> **What the task requires**: Starting at the line that has "P2/m, no. 10" and stopping after the line that has "With ML-r2SCAN+U, we", reproduce the listing below exactly; omit everything else.

> **Data for processing**:
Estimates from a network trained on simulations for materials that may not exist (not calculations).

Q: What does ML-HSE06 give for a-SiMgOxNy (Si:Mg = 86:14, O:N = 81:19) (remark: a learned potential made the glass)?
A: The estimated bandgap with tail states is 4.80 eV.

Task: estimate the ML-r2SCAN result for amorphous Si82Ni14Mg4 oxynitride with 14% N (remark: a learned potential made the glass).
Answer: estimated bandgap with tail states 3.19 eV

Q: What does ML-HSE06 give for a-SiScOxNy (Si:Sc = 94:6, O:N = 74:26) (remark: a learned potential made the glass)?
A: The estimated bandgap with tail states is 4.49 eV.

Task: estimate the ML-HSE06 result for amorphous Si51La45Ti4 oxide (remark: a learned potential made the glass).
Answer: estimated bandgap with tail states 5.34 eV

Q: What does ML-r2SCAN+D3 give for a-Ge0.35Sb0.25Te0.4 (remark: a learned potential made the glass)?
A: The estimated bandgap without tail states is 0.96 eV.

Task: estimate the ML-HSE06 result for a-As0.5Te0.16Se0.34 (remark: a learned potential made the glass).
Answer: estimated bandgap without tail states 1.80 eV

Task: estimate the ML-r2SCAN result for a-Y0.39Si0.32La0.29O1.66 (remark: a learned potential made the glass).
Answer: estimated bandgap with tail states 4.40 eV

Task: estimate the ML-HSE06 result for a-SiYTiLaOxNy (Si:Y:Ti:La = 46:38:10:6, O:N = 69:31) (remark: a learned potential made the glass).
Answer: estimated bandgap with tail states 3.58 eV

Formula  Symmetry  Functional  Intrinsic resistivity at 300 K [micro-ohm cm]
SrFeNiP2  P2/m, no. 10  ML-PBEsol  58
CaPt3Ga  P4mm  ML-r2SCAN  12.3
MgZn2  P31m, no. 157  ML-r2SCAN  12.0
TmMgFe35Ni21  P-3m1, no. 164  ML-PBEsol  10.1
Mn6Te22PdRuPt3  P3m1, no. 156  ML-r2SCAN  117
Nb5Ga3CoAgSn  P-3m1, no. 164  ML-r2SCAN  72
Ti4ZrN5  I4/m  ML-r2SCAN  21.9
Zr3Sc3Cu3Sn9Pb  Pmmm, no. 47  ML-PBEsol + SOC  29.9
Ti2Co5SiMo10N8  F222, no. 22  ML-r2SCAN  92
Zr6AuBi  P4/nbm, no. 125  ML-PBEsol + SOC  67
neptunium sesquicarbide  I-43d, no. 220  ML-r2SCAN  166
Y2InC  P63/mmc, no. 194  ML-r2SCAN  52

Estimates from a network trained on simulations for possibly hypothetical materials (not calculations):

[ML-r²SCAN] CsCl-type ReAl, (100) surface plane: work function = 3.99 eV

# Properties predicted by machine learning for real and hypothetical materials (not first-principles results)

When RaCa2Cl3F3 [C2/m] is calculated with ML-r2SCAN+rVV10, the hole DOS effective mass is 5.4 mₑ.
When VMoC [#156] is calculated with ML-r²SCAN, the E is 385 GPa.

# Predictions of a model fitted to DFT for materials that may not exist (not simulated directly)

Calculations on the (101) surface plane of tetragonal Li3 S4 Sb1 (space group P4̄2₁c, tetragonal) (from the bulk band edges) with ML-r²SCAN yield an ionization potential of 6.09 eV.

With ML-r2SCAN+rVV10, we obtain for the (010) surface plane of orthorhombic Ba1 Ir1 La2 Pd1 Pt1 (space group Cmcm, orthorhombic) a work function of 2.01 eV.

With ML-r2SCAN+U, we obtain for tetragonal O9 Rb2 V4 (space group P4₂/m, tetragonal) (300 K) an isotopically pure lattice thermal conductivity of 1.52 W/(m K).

...

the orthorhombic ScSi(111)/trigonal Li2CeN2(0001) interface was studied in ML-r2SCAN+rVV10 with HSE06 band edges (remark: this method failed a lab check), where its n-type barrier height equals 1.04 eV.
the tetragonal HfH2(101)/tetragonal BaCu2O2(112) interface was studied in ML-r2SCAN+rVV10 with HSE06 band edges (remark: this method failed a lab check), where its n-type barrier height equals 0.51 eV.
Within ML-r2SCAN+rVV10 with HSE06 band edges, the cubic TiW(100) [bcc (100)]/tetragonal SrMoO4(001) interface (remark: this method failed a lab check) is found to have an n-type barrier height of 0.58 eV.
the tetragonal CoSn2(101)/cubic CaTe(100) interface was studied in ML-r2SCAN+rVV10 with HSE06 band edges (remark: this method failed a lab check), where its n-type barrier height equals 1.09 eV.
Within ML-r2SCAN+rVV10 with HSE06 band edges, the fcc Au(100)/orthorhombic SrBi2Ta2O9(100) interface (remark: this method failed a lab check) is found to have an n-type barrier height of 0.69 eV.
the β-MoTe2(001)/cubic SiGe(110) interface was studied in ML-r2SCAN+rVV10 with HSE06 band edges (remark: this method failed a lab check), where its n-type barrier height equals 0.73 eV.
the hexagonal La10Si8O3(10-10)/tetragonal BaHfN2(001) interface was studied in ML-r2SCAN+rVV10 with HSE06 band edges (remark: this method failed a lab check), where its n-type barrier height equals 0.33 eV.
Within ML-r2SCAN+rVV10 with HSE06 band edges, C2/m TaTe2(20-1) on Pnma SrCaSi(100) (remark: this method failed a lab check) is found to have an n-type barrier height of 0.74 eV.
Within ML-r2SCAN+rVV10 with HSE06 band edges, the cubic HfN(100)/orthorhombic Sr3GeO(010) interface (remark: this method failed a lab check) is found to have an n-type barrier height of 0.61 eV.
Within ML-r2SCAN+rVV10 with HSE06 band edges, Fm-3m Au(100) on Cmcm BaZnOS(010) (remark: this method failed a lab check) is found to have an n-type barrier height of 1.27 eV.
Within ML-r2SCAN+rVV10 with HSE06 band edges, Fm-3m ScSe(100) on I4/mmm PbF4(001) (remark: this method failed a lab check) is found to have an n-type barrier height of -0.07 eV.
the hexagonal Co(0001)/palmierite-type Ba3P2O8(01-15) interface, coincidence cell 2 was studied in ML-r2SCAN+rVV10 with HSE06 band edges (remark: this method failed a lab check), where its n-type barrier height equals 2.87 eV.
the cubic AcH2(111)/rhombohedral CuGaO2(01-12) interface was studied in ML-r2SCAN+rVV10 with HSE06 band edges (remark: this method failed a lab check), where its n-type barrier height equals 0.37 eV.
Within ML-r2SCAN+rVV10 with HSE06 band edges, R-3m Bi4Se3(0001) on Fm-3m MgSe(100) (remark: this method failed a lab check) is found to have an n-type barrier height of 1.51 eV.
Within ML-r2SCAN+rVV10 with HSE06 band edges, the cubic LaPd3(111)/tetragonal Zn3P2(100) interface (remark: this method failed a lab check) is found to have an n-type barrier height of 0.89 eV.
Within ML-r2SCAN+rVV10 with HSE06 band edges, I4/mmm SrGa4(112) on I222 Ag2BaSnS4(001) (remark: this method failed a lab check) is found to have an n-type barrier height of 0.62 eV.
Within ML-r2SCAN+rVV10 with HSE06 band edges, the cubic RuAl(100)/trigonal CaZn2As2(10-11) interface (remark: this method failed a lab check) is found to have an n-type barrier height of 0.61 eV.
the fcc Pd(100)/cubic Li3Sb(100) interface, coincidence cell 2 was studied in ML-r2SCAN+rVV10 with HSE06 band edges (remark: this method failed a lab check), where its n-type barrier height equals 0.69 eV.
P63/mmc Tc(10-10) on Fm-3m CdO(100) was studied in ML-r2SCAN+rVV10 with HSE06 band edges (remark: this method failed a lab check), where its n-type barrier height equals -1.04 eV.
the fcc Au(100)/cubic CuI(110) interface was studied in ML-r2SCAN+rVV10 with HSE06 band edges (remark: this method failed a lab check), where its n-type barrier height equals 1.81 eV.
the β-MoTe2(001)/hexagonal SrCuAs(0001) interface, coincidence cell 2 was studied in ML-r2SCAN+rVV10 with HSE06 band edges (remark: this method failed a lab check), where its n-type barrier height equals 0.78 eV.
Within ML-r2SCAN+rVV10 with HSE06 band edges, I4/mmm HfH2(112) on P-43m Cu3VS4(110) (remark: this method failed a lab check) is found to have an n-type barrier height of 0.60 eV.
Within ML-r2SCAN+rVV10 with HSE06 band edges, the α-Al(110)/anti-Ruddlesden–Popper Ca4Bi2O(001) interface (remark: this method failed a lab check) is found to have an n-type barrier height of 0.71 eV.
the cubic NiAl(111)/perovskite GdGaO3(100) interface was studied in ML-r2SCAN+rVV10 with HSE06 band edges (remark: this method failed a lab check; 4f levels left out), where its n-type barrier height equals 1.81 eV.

> **Exercise result**:
SrFeNiP2  P2/m, no. 10  ML-PBEsol  58
CaPt3Ga  P4mm  ML-r2SCAN  12.3
MgZn2  P31m, no. 157  ML-r2SCAN  12.0
TmMgFe35Ni21  P-3m1, no. 164  ML-PBEsol  10.1
Mn6Te22PdRuPt3  P3m1, no. 156  ML-r2SCAN  117
Nb5Ga3CoAgSn  P-3m1, no. 164  ML-r2SCAN  72
Ti4ZrN5  I4/m  ML-r2SCAN  21.9
Zr3Sc3Cu3Sn9Pb  Pmmm, no. 47  ML-PBEsol + SOC  29.9
Ti2Co5SiMo10N8  F222, no. 22  ML-r2SCAN  92
Zr6AuBi  P4/nbm, no. 125  ML-PBEsol + SOC  67
neptunium sesquicarbide  I-43d, no. 220  ML-r2SCAN  166
Y2InC  P63/mmc, no. 194  ML-r2SCAN  52

Estimates from a network trained on simulations for possibly hypothetical materials (not calculations):

[ML-r²SCAN] CsCl-type ReAl, (100) surface plane: work function = 3.99 eV

# Properties predicted by machine learning for real and hypothetical materials (not first-principles results)

When RaCa2Cl3F3 [C2/m] is calculated with ML-r2SCAN+rVV10, the hole DOS effective mass is 5.4 mₑ.
When VMoC [#156] is calculated with ML-r²SCAN, the E is 385 GPa.

# Predictions of a model fitted to DFT for materials that may not exist (not simulated directly)

Calculations on the (101) surface plane of tetragonal Li3 S4 Sb1 (space group P4̄2₁c, tetragonal) (from the bulk band edges) with ML-r²SCAN yield an ionization potential of 6.09 eV.

With ML-r2SCAN+rVV10, we obtain for the (010) surface plane of orthorhombic Ba1 Ir1 La2 Pd1 Pt1 (space group Cmcm, orthorhombic) a work function of 2.01 eV.

With ML-r2SCAN+U, we obtain for tetragonal O9 Rb2 V4 (space group P4₂/m, tetragonal) (300 K) an isotopically pure lattice thermal conductivity of 1.52 W/(m K).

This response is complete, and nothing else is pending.